What is required :: Take the line containing "H8 0.00012 0.00074 0.00070" and all lines after it to the end of the records, and output them exactly.

Provided records ::
Li28 -0.00323 0.00044 -0.01580
Li29 0.00003 0.00005 -0.00006
Li30 0.00002 0.00007 -0.00017
N1 0.00400 -0.00567 -0.00107
N2 0.00128 0.00296 0.00266
N3 0.00003 0.00036 -0.00206
N4 -0.00123 -0.00060 -0.00122
N5 0.14389 -0.23776 -0.22632
N6 -0.00013 -0.00021 -0.00115
O1 0.00001 -0.00027 0.00054
O2 -0.00003 0.00017 0.00058
O3 -0.00032 -0.00073 0.00309
O4 0.00051 -0.00032 0.00066
O5 -0.00011 0.00011 0.00090
O6 0.00007 -0.00019 0.00047
O7 -0.00018 -0.00281 -0.00072
O8 -0.00035 0.00030 0.00083
O9 -0.00006 0.00007 0.00076
O10 0.00002 0.00019 0.00047
O11 0.00169 0.00142 0.00098
O12 0.00021 0.00032 0.00043

Li1 moved by 0.01500 0.00000 0.00000; energy -15521.792972
H1 0.00029 0.00075 -0.00004
H2 -0.00164 -0.00099 0.00322
H3 -0.00055 -0.00013 -0.00006
H4 -0.00434 0.00274 0.00105
H5 0.00004 0.00037 -0.00099
H6 0.00198 -0.00325 -0.00375
H7 0.00048 0.00033 -0.00075
H8 0.00012 0.00074 0.00070
H9 0.00010 -0.00041 0.00013
H10 -0.00041 0.00042 0.00015
H11 -0.00035 -0.00087 0.00041
H12 0.00449 0.00183 -0.00216
Li1 -0.09440 -0.00259 0.00020
Li2 0.00018 0.00021 -0.00001
Li3 0.00003 0.00006 -0.00006
Li4 -0.00777 0.00065 0.00033
Li5 -0.00027 -0.00031 0.00056
Li6 0.00017 0.00015 0.00010
Li7 -0.00152 -0.00071 0.00057
Li8 -0.00612 -0.00185 -0.00042
Li9 0.00020 -0.00002 0.00023
Li10 -0.00027 0.00002 0.00022
Li11 0.00423 0.00040 -0.00145
Li12 0.00072 0.00013 -0.00058
Li13 -0.00011 0.00022 0.00022
Li14 0.00145 -0.00074 0.00037
Li15 -0.00015 0.00013 0.00038
Li16 0.00014 0.00001 -0.00004
Li17 -0.00149 -0.00054 -0.00067
Li18 -0.00611 0.00119 0.00063
Li19 -0.00007 -0.00010 0.00034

Reply to the task ::
H8 0.00012 0.00074 0.00070
H9 0.00010 -0.00041 0.00013
H10 -0.00041 0.00042 0.00015
H11 -0.00035 -0.00087 0.00041
H12 0.00449 0.00183 -0.00216
Li1 -0.09440 -0.00259 0.00020
Li2 0.00018 0.00021 -0.00001
Li3 0.00003 0.00006 -0.00006
Li4 -0.00777 0.00065 0.00033
Li5 -0.00027 -0.00031 0.00056
Li6 0.00017 0.00015 0.00010
Li7 -0.00152 -0.00071 0.00057
Li8 -0.00612 -0.00185 -0.00042
Li9 0.00020 -0.00002 0.00023
Li10 -0.00027 0.00002 0.00022
Li11 0.00423 0.00040 -0.00145
Li12 0.00072 0.00013 -0.00058
Li13 -0.00011 0.00022 0.00022
Li14 0.00145 -0.00074 0.00037
Li15 -0.00015 0.00013 0.00038
Li16 0.00014 0.00001 -0.00004
Li17 -0.00149 -0.00054 -0.00067
Li18 -0.00611 0.00119 0.00063
Li19 -0.00007 -0.00010 0.00034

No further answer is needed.